• [WORK ORDER]
Scan the records for the string "thermal" and copy every line that holds it.

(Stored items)
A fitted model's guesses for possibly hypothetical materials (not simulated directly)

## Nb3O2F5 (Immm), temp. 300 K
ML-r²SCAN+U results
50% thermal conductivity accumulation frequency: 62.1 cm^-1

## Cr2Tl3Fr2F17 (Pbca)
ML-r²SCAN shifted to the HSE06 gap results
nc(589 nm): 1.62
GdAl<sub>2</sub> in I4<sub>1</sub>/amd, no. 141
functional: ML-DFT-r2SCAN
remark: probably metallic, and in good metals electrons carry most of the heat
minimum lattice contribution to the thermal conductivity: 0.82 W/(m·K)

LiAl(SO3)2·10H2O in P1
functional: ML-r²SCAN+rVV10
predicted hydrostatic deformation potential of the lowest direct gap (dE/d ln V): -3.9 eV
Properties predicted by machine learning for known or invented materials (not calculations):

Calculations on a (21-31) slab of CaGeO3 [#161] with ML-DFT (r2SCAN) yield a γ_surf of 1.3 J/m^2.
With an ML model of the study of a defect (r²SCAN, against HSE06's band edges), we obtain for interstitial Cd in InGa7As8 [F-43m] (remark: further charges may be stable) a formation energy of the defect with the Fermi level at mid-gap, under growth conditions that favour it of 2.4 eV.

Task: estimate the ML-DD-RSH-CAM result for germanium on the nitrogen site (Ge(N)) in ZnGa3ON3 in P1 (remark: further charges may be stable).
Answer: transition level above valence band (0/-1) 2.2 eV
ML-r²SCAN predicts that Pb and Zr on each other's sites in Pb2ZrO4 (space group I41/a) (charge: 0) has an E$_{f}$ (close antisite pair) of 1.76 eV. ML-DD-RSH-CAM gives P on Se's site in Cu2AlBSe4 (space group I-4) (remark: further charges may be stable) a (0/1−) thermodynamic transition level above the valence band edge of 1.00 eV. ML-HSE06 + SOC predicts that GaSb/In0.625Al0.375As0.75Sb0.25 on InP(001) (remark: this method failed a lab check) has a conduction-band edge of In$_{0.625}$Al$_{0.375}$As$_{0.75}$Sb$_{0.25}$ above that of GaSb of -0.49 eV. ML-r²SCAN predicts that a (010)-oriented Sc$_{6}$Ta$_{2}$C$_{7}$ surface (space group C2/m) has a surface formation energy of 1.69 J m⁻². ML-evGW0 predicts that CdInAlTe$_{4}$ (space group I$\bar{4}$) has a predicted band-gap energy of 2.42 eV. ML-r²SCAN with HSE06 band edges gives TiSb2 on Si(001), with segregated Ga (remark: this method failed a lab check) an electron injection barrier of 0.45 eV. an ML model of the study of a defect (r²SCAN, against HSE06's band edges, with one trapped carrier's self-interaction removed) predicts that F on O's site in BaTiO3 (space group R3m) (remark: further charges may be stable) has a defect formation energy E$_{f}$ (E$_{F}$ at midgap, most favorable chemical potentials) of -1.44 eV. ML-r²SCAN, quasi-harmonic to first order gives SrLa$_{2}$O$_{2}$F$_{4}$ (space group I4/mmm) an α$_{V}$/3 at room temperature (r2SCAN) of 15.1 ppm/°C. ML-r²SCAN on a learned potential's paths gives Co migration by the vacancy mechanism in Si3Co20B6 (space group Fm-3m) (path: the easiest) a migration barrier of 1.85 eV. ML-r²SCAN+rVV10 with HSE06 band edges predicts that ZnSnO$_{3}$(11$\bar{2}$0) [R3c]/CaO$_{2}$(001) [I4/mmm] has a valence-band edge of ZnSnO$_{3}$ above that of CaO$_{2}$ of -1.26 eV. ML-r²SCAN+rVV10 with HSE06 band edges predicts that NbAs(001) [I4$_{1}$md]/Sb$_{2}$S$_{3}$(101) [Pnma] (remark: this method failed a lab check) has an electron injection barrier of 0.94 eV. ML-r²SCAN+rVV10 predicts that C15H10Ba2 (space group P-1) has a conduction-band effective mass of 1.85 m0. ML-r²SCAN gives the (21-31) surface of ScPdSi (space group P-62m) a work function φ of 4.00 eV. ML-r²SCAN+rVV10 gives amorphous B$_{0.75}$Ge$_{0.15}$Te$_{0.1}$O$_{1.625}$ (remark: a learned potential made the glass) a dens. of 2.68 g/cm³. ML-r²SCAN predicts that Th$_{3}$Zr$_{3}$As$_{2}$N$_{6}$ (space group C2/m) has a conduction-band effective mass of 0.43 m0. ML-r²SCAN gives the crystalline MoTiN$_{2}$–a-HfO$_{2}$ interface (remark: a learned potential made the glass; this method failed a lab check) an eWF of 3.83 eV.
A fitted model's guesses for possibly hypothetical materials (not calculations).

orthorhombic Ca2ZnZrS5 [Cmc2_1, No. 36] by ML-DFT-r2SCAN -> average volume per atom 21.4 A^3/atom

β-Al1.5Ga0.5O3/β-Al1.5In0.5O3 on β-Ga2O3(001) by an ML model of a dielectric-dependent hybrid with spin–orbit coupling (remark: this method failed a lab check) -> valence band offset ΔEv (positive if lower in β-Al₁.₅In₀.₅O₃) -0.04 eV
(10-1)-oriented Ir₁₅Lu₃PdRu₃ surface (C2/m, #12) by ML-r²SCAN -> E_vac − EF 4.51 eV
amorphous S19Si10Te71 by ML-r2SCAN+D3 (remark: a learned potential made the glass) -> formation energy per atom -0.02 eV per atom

• [ANSWER BOX]
50% thermal conductivity accumulation frequency: 62.1 cm^-1
minimum lattice contribution to the thermal conductivity: 0.82 W/(m·K)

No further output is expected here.